### What you are asked to do
These entries must be printed again exactly as they are.

<<<<

Surrogate-model predictions for known or invented materials (not calculations)

Q: What does ML-hybrid DFT (HSE06) give for CdRb$_{2}$O$_{2}$ (I4/mmm, No. 139)?
A: The predicted band gap E$_{g}$ is 3.0 eV.

Task: estimate the ML-DFT (r2SCAN) result for Ag$_{4}$Th$_{7}$Y$_{3}$ (C2/m, No. 12).
Answer: predicted band gap E$_{g}$ 0.0 eV

Q: What does an ML model of a dielectric-dependent hybrid + spin-orbit coupling give for β-Al$_{0.25}$In$_{0.25}$Ga$_{1.5}$O$_{3}$/β-Ga$_{1.5}$In$_{0.5}$O$_{3}$ on a (−201) β-Al$_{1.5}$Ga$_{0.5}$O$_{3}$ substrate (remark: this method failed a lab check)?
A: The E$_{c}$(β-In$_{0.5}$Ga$_{1.5}$O$_{3}$) - E$_{c}$(β-Al$_{0.25}$In$_{0.25}$Ga$_{1.5}$O$_{3}$) is -0.3 eV.

Q: What does an ML model of the study of adsorption in HSE06+D4 (starting from r²SCAN's structures) give for the (11-20) surface of Ti2VBi2 (R-3m)?
A: The HSE06-D4 E$_{ad}$ of O is -2.6 eV.

Task: estimate the ML-DFT (r2SCAN) result for a neutral vacant Ca site in Ti$_{4}$Ca$_{3}$ZnO$_{12}$ (P2$_{1}$/c, No. 14) (Ca-rich).
Answer: ΔE$_{f}$ 9.4 eV

Q: What does ML-DFT (r2SCAN) give for the (111) surface of PdCu2Au9 (P4/mmm)?
A: The E$_{surf}$ is 1.0 J/m2.

Q: What does ML-DFT (r2SCAN) give for amorphous Se-Si-As (16 at.% Si and 10 at.% As, balance Se) (remark: a learned potential made the glass)?
A: The static relative permittivity ε$_{r}$ is 7.2.

Q: What does ML-r²SCAN+U give for Cr$_{3}$Ti$_{4}$P$_{6}$O$_{24}$ (P2$_{1}$, No. 4) (remark: without LO-TO splitting)?
A: The highest-frequency Γ mode without LO–TO splitting is 1225 cm^-1.

Q: What does ML-DFT (r2SCAN) give for Ti2VB8 (C2/m)?
A: The E$_{f}$ is -0.7 eV per atom.

Q: What does ML-r²SCAN with HSE06 band edges give for the Ge (111)–ScAg interface (remark: this method failed a lab check)?
A: The Schottky barrier Φ$_{n}$ is 0.3 eV.

Task: estimate the ML-r²SCAN with HSE06 band edges result for WIr3 on α-Ga2O3(0001) (remark: this method failed a lab check).
Answer: Schottky barrier Φ$_{n}$ 1.2 eV

Task: estimate the ML-DFT (r2SCAN) result for the (001) facet of RuLaCa$_{2}$Sr (P4/mmm, No. 123).
Answer: workfunction 2.5 eV

Q: What does ML-hybrid DFT (HSE06) give for Na2SbPtI9 (P-3)?
A: The electronic dielectric constant is 5.7.

Q: What does ML-HSE06, on the structure from r²SCAN+rVV10 give for Pb2CuUS5 (Cmc21)?
A: The optical dielectric constant ε$_{∞}$ calculated with HSE06 is 9.

Q: What does ML-DFT (r2SCAN) give for TlHP$_{2}$O$_{6}$ (P-1, No. 2)?
A: The average electron effective mass is 0.9 m0.

Q: What does ML-DFT (r2SCAN) give for Li$_{3}$FeAs$_{2}$O$_{8}$ (C2/m, No. 12)?
A: The E$_{f}$ is -1.8 eV per atom.

Q: What does ML-r²SCAN+rVV10 with HSE06 band edges give for monoclinic ScNbO$_{4}$ (010) deposited on cubic ZrO$_{2}$ (110)?
A: The E$_{v}$(ScNbO$_{4}$) - E$_{v}$(ZrO$_{2}$) is -0.7 eV.

Task: estimate the ML-DFT (r2SCAN) result for CsLi6IrO6 (R-3m).
Answer: average electron effective mass 16 m0

Q: What does ML-DFT (r2SCAN) give for SnAl$_{3}$Au$_{4}$Ca$_{2}$ (P-4m2, No. 115)?
A: The E$_{f}$ is -0.6 eV per atom.

Task: estimate the ML-DFT (r2SCAN) result for V$_{6}$HfO$_{12}$ (Imm2, No. 44).
Answer: predicted band gap E$_{g}$ 0.1 eV

Q: What does ML-DD-r²SCANH with spin-orbit coupling give for ScSbO$_{4}$ (Pbcn, No. 60)?
A: The predicted band gap E$_{g}$ is 5.7 eV.

Q: What does ML-DFT (r2SCAN) give for InCa$_{2}$PN$_{4}$ (P2$_{1}$, No. 4)?
A: The average LTC at room temperature excluding isotope scattering, from r2SCAN Boltzmann transport calculations is 7 W m-1 K-1.

Task: estimate the ML-r²SCAN+rVV10 result for B$_{5}$H$_{6}$BrClN$_{4}$ (C2/c, No. 15).
Answer: effective mass of a hole (m*$_{h}$) 6 m0

Task: estimate the ML-DFT (r2SCAN) result for GaAlSiSe (P2$_{1}$/c, No. 14).
Answer: average electron effective mass 0.4 m0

>>>>

### Exercise output
Surrogate-model predictions for known or invented materials (not calculations)

Q: What does ML-hybrid DFT (HSE06) give for CdRb$_{2}$O$_{2}$ (I4/mmm, No. 139)?
A: The predicted band gap E$_{g}$ is 3.0 eV.

Task: estimate the ML-DFT (r2SCAN) result for Ag$_{4}$Th$_{7}$Y$_{3}$ (C2/m, No. 12).
Answer: predicted band gap E$_{g}$ 0.0 eV

Q: What does an ML model of a dielectric-dependent hybrid + spin-orbit coupling give for β-Al$_{0.25}$In$_{0.25}$Ga$_{1.5}$O$_{3}$/β-Ga$_{1.5}$In$_{0.5}$O$_{3}$ on a (−201) β-Al$_{1.5}$Ga$_{0.5}$O$_{3}$ substrate (remark: this method failed a lab check)?
A: The E$_{c}$(β-In$_{0.5}$Ga$_{1.5}$O$_{3}$) - E$_{c}$(β-Al$_{0.25}$In$_{0.25}$Ga$_{1.5}$O$_{3}$) is -0.3 eV.

Q: What does an ML model of the study of adsorption in HSE06+D4 (starting from r²SCAN's structures) give for the (11-20) surface of Ti2VBi2 (R-3m)?
A: The HSE06-D4 E$_{ad}$ of O is -2.6 eV.

Task: estimate the ML-DFT (r2SCAN) result for a neutral vacant Ca site in Ti$_{4}$Ca$_{3}$ZnO$_{12}$ (P2$_{1}$/c, No. 14) (Ca-rich).
Answer: ΔE$_{f}$ 9.4 eV

Q: What does ML-DFT (r2SCAN) give for the (111) surface of PdCu2Au9 (P4/mmm)?
A: The E$_{surf}$ is 1.0 J/m2.

Q: What does ML-DFT (r2SCAN) give for amorphous Se-Si-As (16 at.% Si and 10 at.% As, balance Se) (remark: a learned potential made the glass)?
A: The static relative permittivity ε$_{r}$ is 7.2.

Q: What does ML-r²SCAN+U give for Cr$_{3}$Ti$_{4}$P$_{6}$O$_{24}$ (P2$_{1}$, No. 4) (remark: without LO-TO splitting)?
A: The highest-frequency Γ mode without LO–TO splitting is 1225 cm^-1.

Q: What does ML-DFT (r2SCAN) give for Ti2VB8 (C2/m)?
A: The E$_{f}$ is -0.7 eV per atom.

Q: What does ML-r²SCAN with HSE06 band edges give for the Ge (111)–ScAg interface (remark: this method failed a lab check)?
A: The Schottky barrier Φ$_{n}$ is 0.3 eV.

Task: estimate the ML-r²SCAN with HSE06 band edges result for WIr3 on α-Ga2O3(0001) (remark: this method failed a lab check).
Answer: Schottky barrier Φ$_{n}$ 1.2 eV

Task: estimate the ML-DFT (r2SCAN) result for the (001) facet of RuLaCa$_{2}$Sr (P4/mmm, No. 123).
Answer: workfunction 2.5 eV

Q: What does ML-hybrid DFT (HSE06) give for Na2SbPtI9 (P-3)?
A: The electronic dielectric constant is 5.7.

Q: What does ML-HSE06, on the structure from r²SCAN+rVV10 give for Pb2CuUS5 (Cmc21)?
A: The optical dielectric constant ε$_{∞}$ calculated with HSE06 is 9.

Q: What does ML-DFT (r2SCAN) give for TlHP$_{2}$O$_{6}$ (P-1, No. 2)?
A: The average electron effective mass is 0.9 m0.

Q: What does ML-DFT (r2SCAN) give for Li$_{3}$FeAs$_{2}$O$_{8}$ (C2/m, No. 12)?
A: The E$_{f}$ is -1.8 eV per atom.

Q: What does ML-r²SCAN+rVV10 with HSE06 band edges give for monoclinic ScNbO$_{4}$ (010) deposited on cubic ZrO$_{2}$ (110)?
A: The E$_{v}$(ScNbO$_{4}$) - E$_{v}$(ZrO$_{2}$) is -0.7 eV.

Task: estimate the ML-DFT (r2SCAN) result for CsLi6IrO6 (R-3m).
Answer: average electron effective mass 16 m0

Q: What does ML-DFT (r2SCAN) give for SnAl$_{3}$Au$_{4}$Ca$_{2}$ (P-4m2, No. 115)?
A: The E$_{f}$ is -0.6 eV per atom.

Task: estimate the ML-DFT (r2SCAN) result for V$_{6}$HfO$_{12}$ (Imm2, No. 44).
Answer: predicted band gap E$_{g}$ 0.1 eV

Q: What does ML-DD-r²SCANH with spin-orbit coupling give for ScSbO$_{4}$ (Pbcn, No. 60)?
A: The predicted band gap E$_{g}$ is 5.7 eV.

Q: What does ML-DFT (r2SCAN) give for InCa$_{2}$PN$_{4}$ (P2$_{1}$, No. 4)?
A: The average LTC at room temperature excluding isotope scattering, from r2SCAN Boltzmann transport calculations is 7 W m-1 K-1.

Task: estimate the ML-r²SCAN+rVV10 result for B$_{5}$H$_{6}$BrClN$_{4}$ (C2/c, No. 15).
Answer: effective mass of a hole (m*$_{h}$) 6 m0

Task: estimate the ML-DFT (r2SCAN) result for GaAlSiSe (P2$_{1}$/c, No. 14).
Answer: average electron effective mass 0.4 m0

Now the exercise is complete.